Scan the lines below for the string "slab" and report how many lines contain it, giving only the number.

PROVIDED MATERIAL >>
▼
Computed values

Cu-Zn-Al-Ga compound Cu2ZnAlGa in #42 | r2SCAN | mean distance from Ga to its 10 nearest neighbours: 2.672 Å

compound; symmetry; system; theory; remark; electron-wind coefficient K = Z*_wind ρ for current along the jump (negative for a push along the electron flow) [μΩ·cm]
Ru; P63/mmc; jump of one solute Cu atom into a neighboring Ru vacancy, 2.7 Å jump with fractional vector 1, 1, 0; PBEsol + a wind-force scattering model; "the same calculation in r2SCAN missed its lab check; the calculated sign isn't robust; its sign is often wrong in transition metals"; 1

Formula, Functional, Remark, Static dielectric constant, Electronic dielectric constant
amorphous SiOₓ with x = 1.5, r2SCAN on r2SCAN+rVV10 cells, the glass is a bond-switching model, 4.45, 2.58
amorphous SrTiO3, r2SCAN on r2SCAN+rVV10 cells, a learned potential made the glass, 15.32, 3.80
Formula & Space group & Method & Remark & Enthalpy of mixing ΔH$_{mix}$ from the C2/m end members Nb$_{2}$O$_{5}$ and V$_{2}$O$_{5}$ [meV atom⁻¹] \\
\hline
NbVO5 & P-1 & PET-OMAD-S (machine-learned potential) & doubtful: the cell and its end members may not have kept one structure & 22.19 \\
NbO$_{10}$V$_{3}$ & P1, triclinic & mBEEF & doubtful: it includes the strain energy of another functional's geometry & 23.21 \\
▲
▼
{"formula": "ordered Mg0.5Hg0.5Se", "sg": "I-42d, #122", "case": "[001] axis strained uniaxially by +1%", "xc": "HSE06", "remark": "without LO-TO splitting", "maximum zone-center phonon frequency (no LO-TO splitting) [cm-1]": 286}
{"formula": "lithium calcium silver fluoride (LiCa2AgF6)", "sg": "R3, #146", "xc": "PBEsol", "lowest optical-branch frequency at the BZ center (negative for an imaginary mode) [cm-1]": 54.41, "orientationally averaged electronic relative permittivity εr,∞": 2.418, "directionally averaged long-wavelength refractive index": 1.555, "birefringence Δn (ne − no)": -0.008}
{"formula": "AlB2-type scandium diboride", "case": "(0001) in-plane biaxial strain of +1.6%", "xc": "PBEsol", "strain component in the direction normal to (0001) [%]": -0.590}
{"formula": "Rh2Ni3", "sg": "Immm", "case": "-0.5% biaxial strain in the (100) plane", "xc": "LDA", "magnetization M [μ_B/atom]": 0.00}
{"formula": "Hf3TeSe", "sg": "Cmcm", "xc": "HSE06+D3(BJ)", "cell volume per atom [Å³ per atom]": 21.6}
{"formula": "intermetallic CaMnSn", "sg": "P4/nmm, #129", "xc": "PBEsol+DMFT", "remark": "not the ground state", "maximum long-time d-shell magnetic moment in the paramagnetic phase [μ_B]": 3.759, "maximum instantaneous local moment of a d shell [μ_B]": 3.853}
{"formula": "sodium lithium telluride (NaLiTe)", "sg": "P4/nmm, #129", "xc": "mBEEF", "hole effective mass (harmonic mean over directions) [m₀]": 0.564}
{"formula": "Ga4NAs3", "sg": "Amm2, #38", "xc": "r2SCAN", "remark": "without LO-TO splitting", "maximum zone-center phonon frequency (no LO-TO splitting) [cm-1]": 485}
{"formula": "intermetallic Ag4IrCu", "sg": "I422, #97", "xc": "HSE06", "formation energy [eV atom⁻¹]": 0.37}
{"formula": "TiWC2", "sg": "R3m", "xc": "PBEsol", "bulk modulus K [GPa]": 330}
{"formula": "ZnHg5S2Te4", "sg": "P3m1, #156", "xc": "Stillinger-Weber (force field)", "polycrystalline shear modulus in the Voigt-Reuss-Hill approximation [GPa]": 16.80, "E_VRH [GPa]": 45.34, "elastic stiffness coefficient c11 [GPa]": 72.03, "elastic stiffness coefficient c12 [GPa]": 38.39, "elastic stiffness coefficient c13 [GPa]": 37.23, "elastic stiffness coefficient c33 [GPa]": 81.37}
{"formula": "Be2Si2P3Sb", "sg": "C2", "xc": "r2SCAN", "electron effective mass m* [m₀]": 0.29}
▲
▼
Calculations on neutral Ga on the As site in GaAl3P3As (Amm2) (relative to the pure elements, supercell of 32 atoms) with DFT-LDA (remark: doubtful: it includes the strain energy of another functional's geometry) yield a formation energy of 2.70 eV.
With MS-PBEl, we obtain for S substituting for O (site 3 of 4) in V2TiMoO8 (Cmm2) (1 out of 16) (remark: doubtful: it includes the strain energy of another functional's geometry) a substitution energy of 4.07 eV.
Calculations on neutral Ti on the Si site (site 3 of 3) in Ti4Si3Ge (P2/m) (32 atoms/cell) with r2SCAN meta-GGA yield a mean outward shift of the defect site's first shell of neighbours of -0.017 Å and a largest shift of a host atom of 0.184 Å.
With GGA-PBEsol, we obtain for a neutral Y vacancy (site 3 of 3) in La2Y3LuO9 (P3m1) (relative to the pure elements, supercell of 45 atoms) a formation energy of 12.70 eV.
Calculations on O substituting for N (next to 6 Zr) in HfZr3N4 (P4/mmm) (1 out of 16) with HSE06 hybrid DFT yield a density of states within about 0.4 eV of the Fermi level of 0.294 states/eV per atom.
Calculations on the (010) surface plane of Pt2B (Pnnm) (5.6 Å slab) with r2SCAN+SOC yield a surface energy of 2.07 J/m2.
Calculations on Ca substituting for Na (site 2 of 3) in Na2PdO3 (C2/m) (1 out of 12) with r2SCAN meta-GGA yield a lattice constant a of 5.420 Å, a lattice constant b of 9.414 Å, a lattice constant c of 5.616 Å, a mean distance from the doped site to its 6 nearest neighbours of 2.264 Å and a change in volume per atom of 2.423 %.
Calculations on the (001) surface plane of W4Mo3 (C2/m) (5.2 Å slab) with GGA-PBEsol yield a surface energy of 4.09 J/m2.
▲
RESPONSE BELOW >>
2